What to work on:
Reproduce word for word, from the entries below, the line with "O6 0.00003 -0.00210 0.00223", the line with "O12 -0.00442 -0.00075 -0.00250", and every line between them, and nothing more.

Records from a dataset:
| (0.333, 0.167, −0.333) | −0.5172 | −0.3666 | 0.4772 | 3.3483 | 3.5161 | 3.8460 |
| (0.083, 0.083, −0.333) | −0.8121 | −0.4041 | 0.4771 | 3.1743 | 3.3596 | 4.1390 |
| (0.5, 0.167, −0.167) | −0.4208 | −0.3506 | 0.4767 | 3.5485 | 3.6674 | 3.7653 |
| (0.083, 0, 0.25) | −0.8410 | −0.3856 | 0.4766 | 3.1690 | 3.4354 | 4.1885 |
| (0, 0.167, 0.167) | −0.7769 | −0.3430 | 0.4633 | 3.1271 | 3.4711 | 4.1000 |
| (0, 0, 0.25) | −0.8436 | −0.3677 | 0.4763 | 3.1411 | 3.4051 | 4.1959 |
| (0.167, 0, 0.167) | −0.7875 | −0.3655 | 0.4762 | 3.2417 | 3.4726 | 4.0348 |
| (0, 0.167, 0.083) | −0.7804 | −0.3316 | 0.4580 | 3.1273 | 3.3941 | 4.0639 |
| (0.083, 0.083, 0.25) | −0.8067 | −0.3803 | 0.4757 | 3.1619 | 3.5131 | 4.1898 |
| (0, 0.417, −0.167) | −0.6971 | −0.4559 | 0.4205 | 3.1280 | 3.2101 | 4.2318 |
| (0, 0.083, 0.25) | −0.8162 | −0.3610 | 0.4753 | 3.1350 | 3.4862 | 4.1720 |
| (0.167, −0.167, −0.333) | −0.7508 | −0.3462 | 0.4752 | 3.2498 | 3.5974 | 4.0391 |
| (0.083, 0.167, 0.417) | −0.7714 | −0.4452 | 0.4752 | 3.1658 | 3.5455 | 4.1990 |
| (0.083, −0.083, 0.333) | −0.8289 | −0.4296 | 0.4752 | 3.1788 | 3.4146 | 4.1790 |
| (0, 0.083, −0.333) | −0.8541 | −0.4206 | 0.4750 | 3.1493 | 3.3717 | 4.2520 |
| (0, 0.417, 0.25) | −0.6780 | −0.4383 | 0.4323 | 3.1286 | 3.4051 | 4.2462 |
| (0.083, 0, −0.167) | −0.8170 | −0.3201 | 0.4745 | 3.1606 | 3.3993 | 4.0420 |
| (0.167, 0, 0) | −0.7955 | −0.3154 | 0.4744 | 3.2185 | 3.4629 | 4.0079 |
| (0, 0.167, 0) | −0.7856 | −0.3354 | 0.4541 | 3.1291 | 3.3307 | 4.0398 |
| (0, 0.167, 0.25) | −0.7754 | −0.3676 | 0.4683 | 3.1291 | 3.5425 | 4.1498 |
--
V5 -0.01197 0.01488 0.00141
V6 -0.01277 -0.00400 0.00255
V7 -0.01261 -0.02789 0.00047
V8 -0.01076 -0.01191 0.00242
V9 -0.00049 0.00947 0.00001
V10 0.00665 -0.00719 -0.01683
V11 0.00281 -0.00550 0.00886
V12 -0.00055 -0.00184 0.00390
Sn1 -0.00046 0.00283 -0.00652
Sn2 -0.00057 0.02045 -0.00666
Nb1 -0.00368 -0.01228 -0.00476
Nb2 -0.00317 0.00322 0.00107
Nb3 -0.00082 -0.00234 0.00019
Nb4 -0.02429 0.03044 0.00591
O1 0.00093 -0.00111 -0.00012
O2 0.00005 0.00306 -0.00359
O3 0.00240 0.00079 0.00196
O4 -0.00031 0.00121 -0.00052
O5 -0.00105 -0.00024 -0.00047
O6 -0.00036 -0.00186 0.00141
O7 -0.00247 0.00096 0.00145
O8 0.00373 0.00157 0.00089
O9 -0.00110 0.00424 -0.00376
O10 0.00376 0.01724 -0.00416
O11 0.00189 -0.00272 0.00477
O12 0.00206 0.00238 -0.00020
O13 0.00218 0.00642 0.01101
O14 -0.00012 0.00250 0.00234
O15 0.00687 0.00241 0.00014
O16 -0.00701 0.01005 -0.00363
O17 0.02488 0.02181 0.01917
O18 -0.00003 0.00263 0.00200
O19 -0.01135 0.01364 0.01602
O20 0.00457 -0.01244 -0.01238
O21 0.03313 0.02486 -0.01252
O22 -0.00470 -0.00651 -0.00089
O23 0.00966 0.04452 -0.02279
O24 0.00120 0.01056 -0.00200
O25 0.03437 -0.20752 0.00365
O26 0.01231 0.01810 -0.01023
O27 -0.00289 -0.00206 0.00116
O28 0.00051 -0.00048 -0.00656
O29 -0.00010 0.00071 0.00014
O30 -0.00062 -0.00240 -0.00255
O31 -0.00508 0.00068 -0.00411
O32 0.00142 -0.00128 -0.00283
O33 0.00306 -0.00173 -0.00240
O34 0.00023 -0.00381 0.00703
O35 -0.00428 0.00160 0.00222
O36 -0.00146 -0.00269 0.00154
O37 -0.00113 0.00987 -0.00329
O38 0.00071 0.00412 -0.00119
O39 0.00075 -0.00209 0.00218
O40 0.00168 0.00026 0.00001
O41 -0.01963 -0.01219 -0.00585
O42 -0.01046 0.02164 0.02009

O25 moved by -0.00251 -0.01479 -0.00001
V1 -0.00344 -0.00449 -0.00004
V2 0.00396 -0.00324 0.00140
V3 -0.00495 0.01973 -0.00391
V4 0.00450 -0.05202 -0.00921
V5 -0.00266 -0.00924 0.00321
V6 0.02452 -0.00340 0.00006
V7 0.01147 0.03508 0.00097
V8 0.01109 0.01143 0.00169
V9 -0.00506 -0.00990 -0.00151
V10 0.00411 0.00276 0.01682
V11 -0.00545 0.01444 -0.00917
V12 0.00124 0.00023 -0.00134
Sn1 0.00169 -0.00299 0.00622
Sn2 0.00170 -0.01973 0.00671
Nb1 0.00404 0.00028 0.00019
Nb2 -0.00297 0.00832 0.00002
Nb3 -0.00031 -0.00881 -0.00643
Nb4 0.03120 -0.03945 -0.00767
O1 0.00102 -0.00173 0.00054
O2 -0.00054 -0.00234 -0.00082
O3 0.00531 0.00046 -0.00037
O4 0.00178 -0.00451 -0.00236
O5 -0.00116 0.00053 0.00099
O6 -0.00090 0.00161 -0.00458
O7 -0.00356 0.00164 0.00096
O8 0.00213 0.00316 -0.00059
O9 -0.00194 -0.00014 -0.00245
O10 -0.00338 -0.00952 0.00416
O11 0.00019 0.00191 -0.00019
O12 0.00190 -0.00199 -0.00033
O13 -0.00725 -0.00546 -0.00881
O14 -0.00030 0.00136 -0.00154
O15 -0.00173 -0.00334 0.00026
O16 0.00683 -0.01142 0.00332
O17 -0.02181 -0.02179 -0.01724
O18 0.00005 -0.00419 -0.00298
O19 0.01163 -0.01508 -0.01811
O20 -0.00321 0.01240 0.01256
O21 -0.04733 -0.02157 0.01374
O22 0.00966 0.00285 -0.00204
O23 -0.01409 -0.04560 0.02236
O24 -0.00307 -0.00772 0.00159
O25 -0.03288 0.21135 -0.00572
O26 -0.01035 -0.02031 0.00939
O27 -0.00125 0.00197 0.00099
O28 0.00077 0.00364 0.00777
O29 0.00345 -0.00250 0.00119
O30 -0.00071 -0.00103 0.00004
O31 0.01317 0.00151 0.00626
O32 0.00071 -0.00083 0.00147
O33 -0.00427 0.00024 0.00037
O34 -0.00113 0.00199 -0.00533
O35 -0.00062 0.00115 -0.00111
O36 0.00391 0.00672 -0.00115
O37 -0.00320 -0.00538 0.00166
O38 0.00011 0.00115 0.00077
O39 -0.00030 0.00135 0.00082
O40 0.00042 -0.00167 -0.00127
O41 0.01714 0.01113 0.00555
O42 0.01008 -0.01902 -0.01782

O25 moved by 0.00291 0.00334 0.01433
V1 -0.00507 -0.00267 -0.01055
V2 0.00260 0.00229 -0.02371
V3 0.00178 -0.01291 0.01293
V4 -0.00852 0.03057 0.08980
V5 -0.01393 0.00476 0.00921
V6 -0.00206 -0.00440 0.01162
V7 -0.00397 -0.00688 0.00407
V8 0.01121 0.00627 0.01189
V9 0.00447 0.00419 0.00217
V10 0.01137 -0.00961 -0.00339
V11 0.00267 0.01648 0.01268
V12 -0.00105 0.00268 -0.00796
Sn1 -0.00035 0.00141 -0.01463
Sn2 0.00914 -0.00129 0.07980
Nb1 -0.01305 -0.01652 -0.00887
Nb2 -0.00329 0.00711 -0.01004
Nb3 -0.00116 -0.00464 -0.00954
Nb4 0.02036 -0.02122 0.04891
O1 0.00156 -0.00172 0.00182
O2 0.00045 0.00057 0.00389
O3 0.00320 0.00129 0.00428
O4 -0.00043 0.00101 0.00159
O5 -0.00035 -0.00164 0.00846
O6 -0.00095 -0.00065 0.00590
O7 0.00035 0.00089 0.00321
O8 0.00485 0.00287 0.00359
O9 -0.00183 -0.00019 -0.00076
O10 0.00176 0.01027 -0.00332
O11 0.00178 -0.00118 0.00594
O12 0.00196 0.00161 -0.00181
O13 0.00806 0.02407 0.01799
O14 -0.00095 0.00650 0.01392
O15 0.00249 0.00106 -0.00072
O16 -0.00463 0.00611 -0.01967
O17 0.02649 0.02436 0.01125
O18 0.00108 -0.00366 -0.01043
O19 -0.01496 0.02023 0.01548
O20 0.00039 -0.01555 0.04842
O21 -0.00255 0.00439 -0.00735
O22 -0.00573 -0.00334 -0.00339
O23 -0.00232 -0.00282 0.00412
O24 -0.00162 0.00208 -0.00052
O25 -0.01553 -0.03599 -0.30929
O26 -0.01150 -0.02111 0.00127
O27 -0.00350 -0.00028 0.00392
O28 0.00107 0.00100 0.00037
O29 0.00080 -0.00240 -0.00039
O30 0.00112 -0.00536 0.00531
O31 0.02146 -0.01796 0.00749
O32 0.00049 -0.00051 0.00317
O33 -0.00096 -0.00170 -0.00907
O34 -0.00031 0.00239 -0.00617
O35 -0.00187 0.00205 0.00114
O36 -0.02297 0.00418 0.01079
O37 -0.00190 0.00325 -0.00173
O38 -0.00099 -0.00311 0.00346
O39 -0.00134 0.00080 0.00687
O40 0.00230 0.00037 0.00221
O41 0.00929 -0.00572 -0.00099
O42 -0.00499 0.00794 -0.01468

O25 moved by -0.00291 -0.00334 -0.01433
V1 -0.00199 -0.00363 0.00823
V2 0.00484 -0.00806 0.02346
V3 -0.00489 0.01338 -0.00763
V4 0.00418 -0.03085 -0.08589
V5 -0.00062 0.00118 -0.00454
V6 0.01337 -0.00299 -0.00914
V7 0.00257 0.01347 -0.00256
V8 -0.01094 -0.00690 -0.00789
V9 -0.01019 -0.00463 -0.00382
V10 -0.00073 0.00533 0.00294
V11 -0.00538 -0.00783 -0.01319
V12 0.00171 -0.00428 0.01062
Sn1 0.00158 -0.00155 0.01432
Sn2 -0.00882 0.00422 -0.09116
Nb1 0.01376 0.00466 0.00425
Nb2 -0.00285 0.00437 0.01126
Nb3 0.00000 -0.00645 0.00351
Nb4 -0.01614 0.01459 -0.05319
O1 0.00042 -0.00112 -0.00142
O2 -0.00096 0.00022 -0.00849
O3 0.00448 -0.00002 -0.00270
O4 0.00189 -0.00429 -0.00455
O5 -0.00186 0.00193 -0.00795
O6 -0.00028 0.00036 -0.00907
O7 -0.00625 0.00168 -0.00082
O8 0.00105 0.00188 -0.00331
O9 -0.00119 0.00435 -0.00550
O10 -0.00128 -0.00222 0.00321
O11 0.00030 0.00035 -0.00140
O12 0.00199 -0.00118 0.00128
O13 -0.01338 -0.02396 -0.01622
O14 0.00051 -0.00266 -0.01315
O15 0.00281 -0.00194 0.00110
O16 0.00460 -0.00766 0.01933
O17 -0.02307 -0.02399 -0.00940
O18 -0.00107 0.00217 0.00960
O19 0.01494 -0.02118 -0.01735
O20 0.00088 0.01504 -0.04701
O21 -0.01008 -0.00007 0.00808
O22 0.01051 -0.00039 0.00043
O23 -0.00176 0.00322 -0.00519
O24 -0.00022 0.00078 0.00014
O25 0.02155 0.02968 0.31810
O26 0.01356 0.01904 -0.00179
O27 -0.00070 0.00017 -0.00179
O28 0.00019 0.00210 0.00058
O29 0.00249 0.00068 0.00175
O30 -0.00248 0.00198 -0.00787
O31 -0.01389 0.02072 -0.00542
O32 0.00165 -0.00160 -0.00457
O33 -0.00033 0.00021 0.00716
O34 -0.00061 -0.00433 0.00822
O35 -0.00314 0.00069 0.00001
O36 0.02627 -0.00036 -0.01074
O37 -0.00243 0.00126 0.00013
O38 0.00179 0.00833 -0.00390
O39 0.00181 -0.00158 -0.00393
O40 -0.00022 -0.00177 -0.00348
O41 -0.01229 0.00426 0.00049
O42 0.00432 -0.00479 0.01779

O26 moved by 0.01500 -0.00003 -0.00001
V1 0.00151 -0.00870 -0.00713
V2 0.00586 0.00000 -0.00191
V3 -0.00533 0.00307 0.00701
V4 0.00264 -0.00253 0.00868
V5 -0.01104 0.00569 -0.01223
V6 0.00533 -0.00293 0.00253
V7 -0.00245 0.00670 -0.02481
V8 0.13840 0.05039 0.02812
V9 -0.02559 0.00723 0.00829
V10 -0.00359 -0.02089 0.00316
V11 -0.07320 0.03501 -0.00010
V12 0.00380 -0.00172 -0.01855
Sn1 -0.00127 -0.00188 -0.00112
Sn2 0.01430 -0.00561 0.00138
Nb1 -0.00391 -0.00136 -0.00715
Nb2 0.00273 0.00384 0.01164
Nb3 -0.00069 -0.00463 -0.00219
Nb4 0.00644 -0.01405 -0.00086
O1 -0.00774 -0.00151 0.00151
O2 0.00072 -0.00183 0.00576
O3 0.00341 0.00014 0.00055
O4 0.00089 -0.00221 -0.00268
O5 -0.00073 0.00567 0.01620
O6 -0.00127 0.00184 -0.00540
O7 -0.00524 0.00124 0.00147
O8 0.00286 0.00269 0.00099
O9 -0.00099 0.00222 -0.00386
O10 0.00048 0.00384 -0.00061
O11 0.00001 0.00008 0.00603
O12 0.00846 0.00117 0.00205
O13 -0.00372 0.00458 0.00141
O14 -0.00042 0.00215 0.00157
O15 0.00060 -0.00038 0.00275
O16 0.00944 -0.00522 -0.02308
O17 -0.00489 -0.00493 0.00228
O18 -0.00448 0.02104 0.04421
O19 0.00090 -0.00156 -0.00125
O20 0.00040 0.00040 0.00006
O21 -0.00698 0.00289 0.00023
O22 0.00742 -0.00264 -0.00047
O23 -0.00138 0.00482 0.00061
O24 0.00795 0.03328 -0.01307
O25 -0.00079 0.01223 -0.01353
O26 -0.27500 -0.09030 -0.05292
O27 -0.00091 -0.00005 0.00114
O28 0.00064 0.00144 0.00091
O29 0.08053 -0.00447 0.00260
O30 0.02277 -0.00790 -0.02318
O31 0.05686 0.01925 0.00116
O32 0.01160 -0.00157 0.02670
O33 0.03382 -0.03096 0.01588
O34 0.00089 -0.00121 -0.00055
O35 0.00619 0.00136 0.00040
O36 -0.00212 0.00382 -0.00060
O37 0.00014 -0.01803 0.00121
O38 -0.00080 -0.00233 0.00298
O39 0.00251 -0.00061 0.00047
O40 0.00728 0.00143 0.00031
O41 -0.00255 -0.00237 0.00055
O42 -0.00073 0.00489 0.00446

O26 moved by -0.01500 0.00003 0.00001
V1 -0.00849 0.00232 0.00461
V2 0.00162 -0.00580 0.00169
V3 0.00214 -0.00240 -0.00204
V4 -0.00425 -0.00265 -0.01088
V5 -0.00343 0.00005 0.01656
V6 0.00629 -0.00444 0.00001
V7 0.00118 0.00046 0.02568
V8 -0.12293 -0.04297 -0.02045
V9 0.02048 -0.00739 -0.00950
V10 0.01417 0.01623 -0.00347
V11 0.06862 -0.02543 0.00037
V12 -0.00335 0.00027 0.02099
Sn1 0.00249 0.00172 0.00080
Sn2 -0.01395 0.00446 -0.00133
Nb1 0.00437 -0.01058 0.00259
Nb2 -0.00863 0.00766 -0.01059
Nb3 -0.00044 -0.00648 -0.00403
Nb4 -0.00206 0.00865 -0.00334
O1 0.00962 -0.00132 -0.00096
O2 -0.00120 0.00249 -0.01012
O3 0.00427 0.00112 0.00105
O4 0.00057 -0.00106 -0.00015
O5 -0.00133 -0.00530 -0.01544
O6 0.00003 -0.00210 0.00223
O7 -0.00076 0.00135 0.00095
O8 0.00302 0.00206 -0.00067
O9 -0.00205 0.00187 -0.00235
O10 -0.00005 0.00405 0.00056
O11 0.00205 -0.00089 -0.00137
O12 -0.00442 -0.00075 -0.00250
---
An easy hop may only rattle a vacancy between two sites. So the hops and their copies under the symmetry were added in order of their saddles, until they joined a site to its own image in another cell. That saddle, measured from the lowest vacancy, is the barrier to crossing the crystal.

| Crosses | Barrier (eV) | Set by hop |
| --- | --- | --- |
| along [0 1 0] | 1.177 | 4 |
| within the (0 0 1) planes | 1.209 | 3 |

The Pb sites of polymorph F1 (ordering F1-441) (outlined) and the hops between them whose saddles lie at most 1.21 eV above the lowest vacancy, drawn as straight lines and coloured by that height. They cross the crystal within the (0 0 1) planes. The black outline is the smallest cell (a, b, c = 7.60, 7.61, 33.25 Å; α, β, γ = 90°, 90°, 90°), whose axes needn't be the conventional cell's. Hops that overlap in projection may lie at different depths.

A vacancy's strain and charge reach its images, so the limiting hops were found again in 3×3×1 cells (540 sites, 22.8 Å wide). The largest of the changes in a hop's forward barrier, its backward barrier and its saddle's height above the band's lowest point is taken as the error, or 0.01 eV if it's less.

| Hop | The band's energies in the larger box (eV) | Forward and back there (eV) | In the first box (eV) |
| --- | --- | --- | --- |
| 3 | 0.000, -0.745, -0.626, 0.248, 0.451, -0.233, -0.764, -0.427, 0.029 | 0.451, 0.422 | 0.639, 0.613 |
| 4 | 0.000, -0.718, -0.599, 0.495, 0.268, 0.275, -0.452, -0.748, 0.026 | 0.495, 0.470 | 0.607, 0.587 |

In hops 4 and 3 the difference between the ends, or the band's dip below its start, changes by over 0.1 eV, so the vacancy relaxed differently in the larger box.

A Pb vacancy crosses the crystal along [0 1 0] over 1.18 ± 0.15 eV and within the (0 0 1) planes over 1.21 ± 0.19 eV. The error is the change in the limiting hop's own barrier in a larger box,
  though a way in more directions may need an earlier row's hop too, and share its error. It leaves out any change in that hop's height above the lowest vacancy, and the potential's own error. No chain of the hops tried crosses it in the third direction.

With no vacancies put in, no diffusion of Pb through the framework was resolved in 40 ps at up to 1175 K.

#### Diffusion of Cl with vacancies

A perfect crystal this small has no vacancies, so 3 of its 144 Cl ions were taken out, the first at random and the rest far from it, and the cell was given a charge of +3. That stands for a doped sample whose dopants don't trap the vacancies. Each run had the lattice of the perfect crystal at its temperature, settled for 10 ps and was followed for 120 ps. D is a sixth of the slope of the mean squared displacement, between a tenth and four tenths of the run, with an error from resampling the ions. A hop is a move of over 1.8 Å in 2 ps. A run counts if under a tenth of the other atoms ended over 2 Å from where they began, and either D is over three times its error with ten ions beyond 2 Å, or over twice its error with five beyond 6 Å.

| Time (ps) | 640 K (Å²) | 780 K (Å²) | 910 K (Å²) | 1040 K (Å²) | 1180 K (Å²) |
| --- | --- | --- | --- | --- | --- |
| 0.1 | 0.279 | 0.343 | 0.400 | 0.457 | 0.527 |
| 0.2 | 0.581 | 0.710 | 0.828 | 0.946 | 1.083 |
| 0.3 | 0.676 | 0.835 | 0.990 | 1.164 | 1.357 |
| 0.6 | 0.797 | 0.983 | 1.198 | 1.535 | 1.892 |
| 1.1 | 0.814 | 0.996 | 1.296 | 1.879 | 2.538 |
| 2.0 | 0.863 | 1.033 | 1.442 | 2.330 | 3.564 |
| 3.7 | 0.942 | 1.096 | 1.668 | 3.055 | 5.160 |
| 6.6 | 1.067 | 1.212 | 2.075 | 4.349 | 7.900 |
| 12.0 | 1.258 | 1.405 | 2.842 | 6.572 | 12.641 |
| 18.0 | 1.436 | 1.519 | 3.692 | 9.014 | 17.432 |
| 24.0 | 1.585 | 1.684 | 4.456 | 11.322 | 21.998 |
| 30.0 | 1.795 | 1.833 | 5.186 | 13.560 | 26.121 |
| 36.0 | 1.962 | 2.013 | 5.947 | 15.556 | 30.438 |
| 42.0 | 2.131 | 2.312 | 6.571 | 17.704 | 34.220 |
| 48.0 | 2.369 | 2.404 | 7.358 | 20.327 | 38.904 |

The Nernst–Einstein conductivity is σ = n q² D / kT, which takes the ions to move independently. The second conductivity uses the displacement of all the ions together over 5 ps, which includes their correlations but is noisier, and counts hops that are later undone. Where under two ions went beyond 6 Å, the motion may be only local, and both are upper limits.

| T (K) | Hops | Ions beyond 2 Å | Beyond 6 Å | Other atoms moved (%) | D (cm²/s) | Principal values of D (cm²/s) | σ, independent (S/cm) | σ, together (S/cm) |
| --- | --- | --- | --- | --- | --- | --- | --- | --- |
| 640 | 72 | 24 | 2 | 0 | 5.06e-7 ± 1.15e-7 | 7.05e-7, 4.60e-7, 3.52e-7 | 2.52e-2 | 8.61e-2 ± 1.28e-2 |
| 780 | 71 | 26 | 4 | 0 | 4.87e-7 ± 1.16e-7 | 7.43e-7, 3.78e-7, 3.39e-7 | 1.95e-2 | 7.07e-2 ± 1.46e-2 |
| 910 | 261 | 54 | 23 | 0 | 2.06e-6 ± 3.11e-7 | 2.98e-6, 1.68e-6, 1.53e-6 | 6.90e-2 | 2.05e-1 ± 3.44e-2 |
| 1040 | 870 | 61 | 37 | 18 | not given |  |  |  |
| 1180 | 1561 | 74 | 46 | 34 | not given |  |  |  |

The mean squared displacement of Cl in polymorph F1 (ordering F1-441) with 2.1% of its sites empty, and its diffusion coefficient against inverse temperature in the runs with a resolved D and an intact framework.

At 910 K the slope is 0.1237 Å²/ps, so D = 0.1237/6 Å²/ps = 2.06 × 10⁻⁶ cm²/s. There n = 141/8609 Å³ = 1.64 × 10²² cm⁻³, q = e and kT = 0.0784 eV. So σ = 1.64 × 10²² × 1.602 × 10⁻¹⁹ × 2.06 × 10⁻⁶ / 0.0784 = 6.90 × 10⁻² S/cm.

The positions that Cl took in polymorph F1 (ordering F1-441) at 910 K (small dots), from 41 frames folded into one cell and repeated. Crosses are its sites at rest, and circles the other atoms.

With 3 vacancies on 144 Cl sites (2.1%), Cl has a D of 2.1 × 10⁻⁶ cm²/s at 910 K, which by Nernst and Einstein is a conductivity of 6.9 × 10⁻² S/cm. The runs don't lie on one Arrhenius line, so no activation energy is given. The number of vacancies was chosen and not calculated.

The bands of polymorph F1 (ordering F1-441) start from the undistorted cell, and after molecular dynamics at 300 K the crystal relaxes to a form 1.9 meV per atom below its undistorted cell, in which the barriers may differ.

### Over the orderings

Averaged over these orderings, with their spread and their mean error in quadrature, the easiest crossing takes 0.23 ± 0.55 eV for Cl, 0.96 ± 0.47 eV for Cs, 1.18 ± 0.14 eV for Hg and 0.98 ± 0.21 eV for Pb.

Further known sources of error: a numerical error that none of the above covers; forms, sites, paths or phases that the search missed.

Answer for this exercise:
O6 0.00003 -0.00210 0.00223
O7 -0.00076 0.00135 0.00095
O8 0.00302 0.00206 -0.00067
O9 -0.00205 0.00187 -0.00235
O10 -0.00005 0.00405 0.00056
O11 0.00205 -0.00089 -0.00137
O12 -0.00442 -0.00075 -0.00250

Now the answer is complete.